INSTRUCTIONS FOR THE TASK
For the entries that follow, restate word for word the line containing "Rh 1.52 25.368 6.897", the line containing "Rh 38.056 18.652 6.961", and every line that lies between them.

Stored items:

Rh 10.941 16.633 6.199
Rh 3.026 16.684 6.205
Rh 5.665 16.708 6.208
Rh 8.304 16.691 6.206
Rh 33.633 22.782 6.235
Rh 36.4 22.92 6.205
Rh 39.153 23.047 6.183
Rh 0.198 23.155 6.166
Rh 2.935 23.233 6.154
Rh 8.413 23.245 6.153
Rh 11.152 23.174 6.163
Rh 5.663 10.103 6.263
Rh 8.229 10.099 6.254
Rh 2.731 5.662 6.633
Rh 5.607 5.671 6.571
Rh 8.459 5.662 6.597
Rh 11.401 5.601 6.739
Rh 14.24 5.472 6.839
Rh 41.498 5.583 6.787
Rh 22.426 5.138 6.903
Rh 25.132 5.09 6.908
Rh 27.836 5.09 6.908
Rh 30.541 5.136 6.904
Rh 19.714 5.225 6.893
Rh 33.25 5.219 6.895
Rh 16.992 5.339 6.875
Rh 35.967 5.327 6.881
Rh 38.702 5.452 6.854
Rh 30.432 11.698 6.872
Rh 33.052 11.78 6.888
Rh 35.662 11.901 6.907
Rh 38.263 12.043 6.93
Rh 14.754 12.065 6.936
Rh 32.866 18.359 6.887
Rh 35.438 18.519 6.94
Rh 37.693 25.135 6.94
Rh 12.598 25.284 6.914
Rh 40.458 25.262 6.919
Rh 1.52 25.368 6.897
Rh 4.286 25.429 6.883
Rh 7.062 25.436 6.881
Rh 9.834 25.385 6.892
Rh 12.157 12.201 6.967
Rh 40.862 12.181 6.959
Rh 1.765 12.274 6.991
Rh 4.365 12.309 7.014
Rh 6.959 12.308 7.017
Rh 9.555 12.281 6.999
Rh 38.056 18.652 6.961
Rh 1.667 18.846 6.967
Rh 40.704 18.763 6.967
Rh 4.334 18.893 6.967
Rh 7.002 18.897 6.967
Rh 9.669 18.858 6.967
Rh 32.139 24.871 6.986
Rh 34.92 25 6.961
Rh 1.398 1.339 7.631
Rh 4.191 1.401 7.607
Rh 7.014 1.404 7.603
Rh 9.82 1.358 7.622
Rh 31.704 13.924 7.65
Rh 32.009 0.839 7.724
Rh 34.77 0.955 7.702
Rh 37.538 1.086 7.681
Rh 12.607 1.247 7.652
Rh 40.314 1.221 7.659
Rh 23.824 7.293 7.662
Rh 26.491 7.27 7.661
Rh 29.16 7.291 7.662
Rh 21.16 7.357 7.663
Rh 31.826 7.352 7.662
Rh 34.484 7.447 7.663
Rh 18.507 7.456 7.666
Rh 15.878 7.583 7.681
Rh 37.122 7.566 7.673
Rh 13.291 7.742 7.723
Rh 39.725 7.71 7.705
Rh 34.305 14.039 7.682
Rh 36.904 14.182 7.709
Rh 39.507 14.319 7.73
Rh 0.423 14.427 7.747
Rh 39.245 20.887 7.742
Rh 0.26 20.987 7.73
Rh 11.084 21.003 7.729
Rh 2.967 21.057 7.723
Rh 5.671 21.086 7.721
Rh 8.376 21.067 7.722
Rh 0.58 7.864 7.771
Rh 10.748 7.88 7.8
Rh 10.9 14.44 7.751
Rh 3.044 14.491 7.762
Rh 5.663 14.512 7.77
Rh 8.281 14.496 7.765
Rh 33.753 20.635 7.808
Rh 36.52 20.767 7.763
Rh 3.115 7.909 7.86
Rh 5.66 7.875 7.913
Rh 8.213 7.888 7.885
Rh 2.727 3.541 8.327
Rh 5.598 3.55 8.288
Rh 8.47 3.543 8.308
Rh 36.07 3.17 8.439
Rh 14.108 3.325 8.405
Rh 38.828 3.302 8.414
Rh 41.604 3.441 8.381
Rh 11.318 3.469 8.366
Rh 22.541 9.511 8.427
Rh 25.179 9.468 8.421
Rh 27.818 9.467 8.421
Rh 30.457 9.506 8.426
Rh 19.909 9.594 8.436
Rh 33.093 9.586 8.434
Rh 35.717 9.698 8.446
Rh 32.954 16.171 8.437
Rh 30.584 2.962 8.472
Rh 33.324 3.054 8.457
Rh 17.29 9.713 8.451
Rh 38.323 9.835 8.468
Rh 14.689 9.859 8.477
Rh 12.102 10.006 8.515
Rh 40.914 9.983 8.503
Rh 1.802 10.084 8.544
Rh 35.545 16.317 8.473
Rh 38.149 16.457 8.497
Rh 40.77 16.573 8.51
Rh 1.706 16.656 8.517
Rh 4.346 16.701 8.523
Rh 6.985 16.704 8.523
Rh 9.623 16.667 8.518
Rh 35.018 22.852 8.534
Rh 37.778 22.985 8.508
Rh 40.526 23.104 8.489
Rh 1.567 23.199 8.474
Rh 9.782 23.215 8.472
Rh 4.304 23.256 8.467
Rh 7.043 23.263 8.466
Rh 4.38 10.106 8.573
Rh 6.945 10.101 8.577
Rh 9.517 10.087 8.555
Rh 4.181 5.672 8.902
Rh 7.027 5.668 8.889
Rh 1.251 5.631 9.029
Rh 9.921 5.642 8.969
Rh 12.839 5.542 9.119
Rh 40.089 5.519 9.145
Rh 23.779 5.109 9.221
Rh 26.484 5.084 9.224
Rh 29.188 5.107 9.222
Rh 21.071 5.178 9.214
Rh 31.895 5.173 9.216
Rh 18.355 5.279 9.201
Rh 34.607 5.27 9.204
Rh 15.623 5.404 9.176
Rh 37.33 5.388 9.185
Rh 29.122 11.675 9.181
Rh 31.743 11.733 9.195
Rh 34.359 11.836 9.212
Rh 36.964 11.971 9.233
Rh 34.145 18.441 9.233
Rh 39.076 25.2 9.245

YOUR RESPONSE
Rh 1.52 25.368 6.897
Rh 4.286 25.429 6.883
Rh 7.062 25.436 6.881
Rh 9.834 25.385 6.892
Rh 12.157 12.201 6.967
Rh 40.862 12.181 6.959
Rh 1.765 12.274 6.991
Rh 4.365 12.309 7.014
Rh 6.959 12.308 7.017
Rh 9.555 12.281 6.999
Rh 38.056 18.652 6.961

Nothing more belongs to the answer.